WORK INSTRUCTIONS => The expected output is the data itself, duplicated in full.

Records from a collection:
-----
DFT results

Ag5SeTl (space group P4/nmm, no. 129)
functional: rev-vdW-DF2
calculated band-gap energy: 0.00 eV

ordered Hg0.5Zn0.5Te (space group P-4m2, no. 115)
functional: r2SCAN meta-GGA
κL along a at 300 K (BTE, r2SCAN): 1.84 W/m·K
κL along b at 300 K (r2SCAN, phonon BTE): 1.84 W/m·K
κL,c(300 K) from DFT (r2SCAN) + phonon BTE: 1.20 W/m·K
phonon MFP at 50% of cumulative κL at 300 K from the Boltzmann transport equation with r2SCAN: 15.7 nm
lattice contribution to the thermal conductivity at 300 K (directional average, single isotope per element, r2SCAN + BTE): 1.64 W/m·K
r2SCAN BTE 4ph share of heat-carrying phonon scattering at T = 300 K: 29.5 %

In2TeO6 (indium tellurate) (space group P42/mnm, no. 136), temperature: 300
functional: Boltzmann equation in r²SCAN
average κL (r2SCAN, 300 K): 19.9 W/m·K
lowest principal lattice thermal conductivity at 300 K from the phonon Boltzmann equation with r2SCAN force constants: 19.39 W/m·K
ratio of maximum to minimum directional lattice thermal conductivity at 300 K from the Boltzmann transport equation with the r2SCAN functional: 1.08
mean ratio of phonon line width to phonon frequency at 300 K (DFT-BTE, r2SCAN): 1.07 %
proportion of κL due to wave-like phonon tunnelling at 300 K (Boltzmann equation, r2SCAN): 1.93 %

In2S3 (indium sulfide) (space group I41/amd, no. 141), temperature: 900, bands: hse06, carriers: holes, doping: 19
functional: AMSET without the carriers' screening of phonons (r²SCAN's bands fitted to HSE06's, with spin-orbit coupling)
AMSET-predicted Seebeck coefficient α at nh = 10¹⁹ cm⁻³ and T = 900 K: 508 uV/K
(S²σ)_max for hole doping (AMSET, T = 900 K): 1.6 μW/(cm K²)
AMSET best-axis power factor S²σ at optimal hole doping at 900 K: 2.2 μW/(cm K²)
p-type power factor anisotropy at 900 K (AMSET, best-axis peak over worst-axis value at the same doping): 3.9
peak p-type ZT at 900 K with an assumed lattice thermal conductivity: 0.14

N2ScZr (space group P4/nmm, no. 129), spin-orbit: if heavy
functional: r2SCAN meta-GGA
electrical resistivity due to phonon scattering at 300 K along the least resistive direction: 14.44 μΩ-cm
ratio of the resistivity along the least conductive direction to that along the most conductive: 1.82
ρph(77 K) from Ziman's formula (r2SCAN, with any SOC correction): 1.14 μΩ-cm
d ln ρe-ph/dT at T = 300 K (r2SCAN, SOC-corrected where applicable): 0.459 % per K
Drude relaxation time at 300 K (r2SCAN, with any spin-orbit correction): 8.3 fs
r2SCAN plasma energy including any spin-orbit correction: 5.89 eV

AlGaO3 (space group P63/mmc, no. 194), temperature: 300, grain: 20
functional: r2SCAN meta-GGA
lattice contribution to the thermal conductivity at 300 K, maximized over direction (Boltzmann equation, r2SCAN functional): 11.97 W/m·K
lattice contribution to the thermal conductivity at 300 K (directional average, single isotope per element, r2SCAN + BTE): 11.94 W/m·K
r2SCAN BTE 4ph share of heat-carrying phonon scattering at T = 300 K: 3.8 %
phonon MFP at 50% of cumulative κL at 300 K from the Boltzmann transport equation with r2SCAN: 14.0 nm
κL along a at 300 K (BTE, r2SCAN): 11.83 W/m·K
κL along b at 300 K (r2SCAN, phonon BTE): 11.83 W/m·K

BiCoTe(110) slab (space group P213, no. 198), spin-restricted
functional: r²SCAN+rVV10
remark: may be polar
surface energy per unit area: 0.96 J/m2

Ag3As2Ge5P4 (space group I-42m, no. 121)
functional: HSE06 hybrid DFT
calculated min. direct gap: 0.95 eV

Ca2O5W (space group Pna21, no. 33)
functional: r²SCAN+U
magnetic moment per atom: 0.00 μ_B/atom

CuGeMg (space group P4/nmm, no. 129)
functional: GGA-PBEsol
ΔHf: -0.21 eV/atom

ClFGe (space group P213, no. 198)
functional: r²SCAN with the gap of HSE06, with independent particles
Im(ñ) of the film at 193 nm: 1.17
193 nm refractive index (RI) of the film: 2.14

BiGaSe2 (space group R-3m, no. 166)
functional: r²SCAN+rVV10
current spin polarisation (positive for majority spin): 0.00 %
√⟨v_F²⟩: 12.35 10⁵ m/s
min. plasma freq. over all directions: 1.02 eV
resistivity–MFP product: 30.1 10⁻¹⁶ Ω m²
(ρλ)_min (best transport axis): 20.4 10⁻¹⁶ Ω m²
resistivity times electron mean free path along the axis where the product is largest: 570.1 10⁻¹⁶ Ω m²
-----
SOLUTION FOR THIS TASK =>
DFT results

Ag5SeTl (space group P4/nmm, no. 129)
functional: rev-vdW-DF2
calculated band-gap energy: 0.00 eV

ordered Hg0.5Zn0.5Te (space group P-4m2, no. 115)
functional: r2SCAN meta-GGA
κL along a at 300 K (BTE, r2SCAN): 1.84 W/m·K
κL along b at 300 K (r2SCAN, phonon BTE): 1.84 W/m·K
κL,c(300 K) from DFT (r2SCAN) + phonon BTE: 1.20 W/m·K
phonon MFP at 50% of cumulative κL at 300 K from the Boltzmann transport equation with r2SCAN: 15.7 nm
lattice contribution to the thermal conductivity at 300 K (directional average, single isotope per element, r2SCAN + BTE): 1.64 W/m·K
r2SCAN BTE 4ph share of heat-carrying phonon scattering at T = 300 K: 29.5 %

In2TeO6 (indium tellurate) (space group P42/mnm, no. 136), temperature: 300
functional: Boltzmann equation in r²SCAN
average κL (r2SCAN, 300 K): 19.9 W/m·K
lowest principal lattice thermal conductivity at 300 K from the phonon Boltzmann equation with r2SCAN force constants: 19.39 W/m·K
ratio of maximum to minimum directional lattice thermal conductivity at 300 K from the Boltzmann transport equation with the r2SCAN functional: 1.08
mean ratio of phonon line width to phonon frequency at 300 K (DFT-BTE, r2SCAN): 1.07 %
proportion of κL due to wave-like phonon tunnelling at 300 K (Boltzmann equation, r2SCAN): 1.93 %

In2S3 (indium sulfide) (space group I41/amd, no. 141), temperature: 900, bands: hse06, carriers: holes, doping: 19
functional: AMSET without the carriers' screening of phonons (r²SCAN's bands fitted to HSE06's, with spin-orbit coupling)
AMSET-predicted Seebeck coefficient α at nh = 10¹⁹ cm⁻³ and T = 900 K: 508 uV/K
(S²σ)_max for hole doping (AMSET, T = 900 K): 1.6 μW/(cm K²)
AMSET best-axis power factor S²σ at optimal hole doping at 900 K: 2.2 μW/(cm K²)
p-type power factor anisotropy at 900 K (AMSET, best-axis peak over worst-axis value at the same doping): 3.9
peak p-type ZT at 900 K with an assumed lattice thermal conductivity: 0.14

N2ScZr (space group P4/nmm, no. 129), spin-orbit: if heavy
functional: r2SCAN meta-GGA
electrical resistivity due to phonon scattering at 300 K along the least resistive direction: 14.44 μΩ-cm
ratio of the resistivity along the least conductive direction to that along the most conductive: 1.82
ρph(77 K) from Ziman's formula (r2SCAN, with any SOC correction): 1.14 μΩ-cm
d ln ρe-ph/dT at T = 300 K (r2SCAN, SOC-corrected where applicable): 0.459 % per K
Drude relaxation time at 300 K (r2SCAN, with any spin-orbit correction): 8.3 fs
r2SCAN plasma energy including any spin-orbit correction: 5.89 eV

AlGaO3 (space group P63/mmc, no. 194), temperature: 300, grain: 20
functional: r2SCAN meta-GGA
lattice contribution to the thermal conductivity at 300 K, maximized over direction (Boltzmann equation, r2SCAN functional): 11.97 W/m·K
lattice contribution to the thermal conductivity at 300 K (directional average, single isotope per element, r2SCAN + BTE): 11.94 W/m·K
r2SCAN BTE 4ph share of heat-carrying phonon scattering at T = 300 K: 3.8 %
phonon MFP at 50% of cumulative κL at 300 K from the Boltzmann transport equation with r2SCAN: 14.0 nm
κL along a at 300 K (BTE, r2SCAN): 11.83 W/m·K
κL along b at 300 K (r2SCAN, phonon BTE): 11.83 W/m·K

BiCoTe(110) slab (space group P213, no. 198), spin-restricted
functional: r²SCAN+rVV10
remark: may be polar
surface energy per unit area: 0.96 J/m2

Ag3As2Ge5P4 (space group I-42m, no. 121)
functional: HSE06 hybrid DFT
calculated min. direct gap: 0.95 eV

Ca2O5W (space group Pna21, no. 33)
functional: r²SCAN+U
magnetic moment per atom: 0.00 μ_B/atom

CuGeMg (space group P4/nmm, no. 129)
functional: GGA-PBEsol
ΔHf: -0.21 eV/atom

ClFGe (space group P213, no. 198)
functional: r²SCAN with the gap of HSE06, with independent particles
Im(ñ) of the film at 193 nm: 1.17
193 nm refractive index (RI) of the film: 2.14

BiGaSe2 (space group R-3m, no. 166)
functional: r²SCAN+rVV10
current spin polarisation (positive for majority spin): 0.00 %
√⟨v_F²⟩: 12.35 10⁵ m/s
min. plasma freq. over all directions: 1.02 eV
resistivity–MFP product: 30.1 10⁻¹⁶ Ω m²
(ρλ)_min (best transport axis): 20.4 10⁻¹⁶ Ω m²
resistivity times electron mean free path along the axis where the product is largest: 570.1 10⁻¹⁶ Ω m²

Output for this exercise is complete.